- [What you are asked to do]:
Among the entries that follow, the required portion opens with the line containing "ML-r2SCAN0 predicts that" and closes with the line containing "NiTi2Co3C6 (R3m) /". Give that portion again exactly, and nothing else.
★ ★ ★ ★ ★ ★ ★
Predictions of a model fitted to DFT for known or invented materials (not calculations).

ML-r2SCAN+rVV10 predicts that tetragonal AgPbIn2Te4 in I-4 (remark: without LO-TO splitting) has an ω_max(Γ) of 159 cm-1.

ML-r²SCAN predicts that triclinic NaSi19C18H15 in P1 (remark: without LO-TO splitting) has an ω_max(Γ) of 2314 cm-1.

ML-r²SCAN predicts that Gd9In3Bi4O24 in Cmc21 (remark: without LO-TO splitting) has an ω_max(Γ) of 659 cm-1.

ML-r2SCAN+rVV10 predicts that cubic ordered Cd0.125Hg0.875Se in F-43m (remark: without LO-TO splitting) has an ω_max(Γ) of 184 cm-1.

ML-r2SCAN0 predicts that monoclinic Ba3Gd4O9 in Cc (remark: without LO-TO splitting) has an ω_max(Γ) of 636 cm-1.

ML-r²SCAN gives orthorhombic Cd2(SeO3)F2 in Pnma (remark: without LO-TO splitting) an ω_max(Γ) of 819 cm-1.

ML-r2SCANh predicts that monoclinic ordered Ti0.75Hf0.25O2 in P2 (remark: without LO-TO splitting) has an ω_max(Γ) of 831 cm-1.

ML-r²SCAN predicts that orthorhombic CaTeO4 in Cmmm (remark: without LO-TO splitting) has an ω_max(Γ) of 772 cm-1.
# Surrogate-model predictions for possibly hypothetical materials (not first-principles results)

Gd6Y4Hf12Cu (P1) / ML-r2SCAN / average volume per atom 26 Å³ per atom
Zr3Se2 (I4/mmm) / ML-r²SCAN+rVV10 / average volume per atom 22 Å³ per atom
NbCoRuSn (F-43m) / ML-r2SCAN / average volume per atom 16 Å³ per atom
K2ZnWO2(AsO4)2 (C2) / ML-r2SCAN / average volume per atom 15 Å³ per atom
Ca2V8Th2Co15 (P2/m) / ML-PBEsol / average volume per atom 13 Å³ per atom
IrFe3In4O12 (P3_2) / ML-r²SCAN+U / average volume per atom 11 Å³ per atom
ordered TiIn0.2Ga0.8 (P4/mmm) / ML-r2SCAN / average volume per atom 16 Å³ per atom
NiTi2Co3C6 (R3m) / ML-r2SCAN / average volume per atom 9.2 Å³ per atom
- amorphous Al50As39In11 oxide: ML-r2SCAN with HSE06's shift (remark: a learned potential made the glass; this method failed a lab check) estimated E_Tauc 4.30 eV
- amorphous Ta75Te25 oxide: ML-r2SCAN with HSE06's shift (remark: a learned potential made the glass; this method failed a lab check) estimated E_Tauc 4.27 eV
★ ★ ★ ★ ★ ★ ★
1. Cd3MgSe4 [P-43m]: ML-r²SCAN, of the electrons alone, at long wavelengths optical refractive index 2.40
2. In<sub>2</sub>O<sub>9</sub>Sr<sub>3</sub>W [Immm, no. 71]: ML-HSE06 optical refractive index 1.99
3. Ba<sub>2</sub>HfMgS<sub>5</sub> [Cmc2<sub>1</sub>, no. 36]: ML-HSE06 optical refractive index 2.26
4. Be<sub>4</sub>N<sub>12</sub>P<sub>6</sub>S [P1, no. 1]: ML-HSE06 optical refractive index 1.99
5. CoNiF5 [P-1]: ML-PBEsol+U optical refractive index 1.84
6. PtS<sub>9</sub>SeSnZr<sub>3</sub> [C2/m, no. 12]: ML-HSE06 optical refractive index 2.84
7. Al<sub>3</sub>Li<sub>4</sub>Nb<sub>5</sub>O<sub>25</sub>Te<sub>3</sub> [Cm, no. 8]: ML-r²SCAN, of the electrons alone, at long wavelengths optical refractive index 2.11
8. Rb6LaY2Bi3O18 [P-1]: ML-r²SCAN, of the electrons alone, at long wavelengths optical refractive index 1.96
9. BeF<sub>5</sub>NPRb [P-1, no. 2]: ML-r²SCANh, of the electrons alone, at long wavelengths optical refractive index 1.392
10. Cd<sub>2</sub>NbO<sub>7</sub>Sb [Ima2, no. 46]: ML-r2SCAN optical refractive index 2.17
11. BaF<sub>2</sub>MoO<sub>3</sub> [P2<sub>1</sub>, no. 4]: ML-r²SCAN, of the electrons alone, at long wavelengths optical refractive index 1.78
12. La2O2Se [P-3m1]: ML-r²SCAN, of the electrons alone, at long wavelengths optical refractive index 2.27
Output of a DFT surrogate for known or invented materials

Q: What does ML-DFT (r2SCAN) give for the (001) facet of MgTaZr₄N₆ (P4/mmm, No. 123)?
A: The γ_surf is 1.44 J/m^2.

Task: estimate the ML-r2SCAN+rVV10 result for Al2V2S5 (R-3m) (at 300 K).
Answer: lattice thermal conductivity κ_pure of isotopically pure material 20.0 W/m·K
★ ★ ★ ★ ★ ★ ★
- [Answer box]:
ML-r2SCAN0 predicts that monoclinic Ba3Gd4O9 in Cc (remark: without LO-TO splitting) has an ω_max(Γ) of 636 cm-1.

ML-r²SCAN gives orthorhombic Cd2(SeO3)F2 in Pnma (remark: without LO-TO splitting) an ω_max(Γ) of 819 cm-1.

ML-r2SCANh predicts that monoclinic ordered Ti0.75Hf0.25O2 in P2 (remark: without LO-TO splitting) has an ω_max(Γ) of 831 cm-1.

ML-r²SCAN predicts that orthorhombic CaTeO4 in Cmmm (remark: without LO-TO splitting) has an ω_max(Γ) of 772 cm-1.
# Surrogate-model predictions for possibly hypothetical materials (not first-principles results)

Gd6Y4Hf12Cu (P1) / ML-r2SCAN / average volume per atom 26 Å³ per atom
Zr3Se2 (I4/mmm) / ML-r²SCAN+rVV10 / average volume per atom 22 Å³ per atom
NbCoRuSn (F-43m) / ML-r2SCAN / average volume per atom 16 Å³ per atom
K2ZnWO2(AsO4)2 (C2) / ML-r2SCAN / average volume per atom 15 Å³ per atom
Ca2V8Th2Co15 (P2/m) / ML-PBEsol / average volume per atom 13 Å³ per atom
IrFe3In4O12 (P3_2) / ML-r²SCAN+U / average volume per atom 11 Å³ per atom
ordered TiIn0.2Ga0.8 (P4/mmm) / ML-r2SCAN / average volume per atom 16 Å³ per atom
NiTi2Co3C6 (R3m) / ML-r2SCAN / average volume per atom 9.2 Å³ per atom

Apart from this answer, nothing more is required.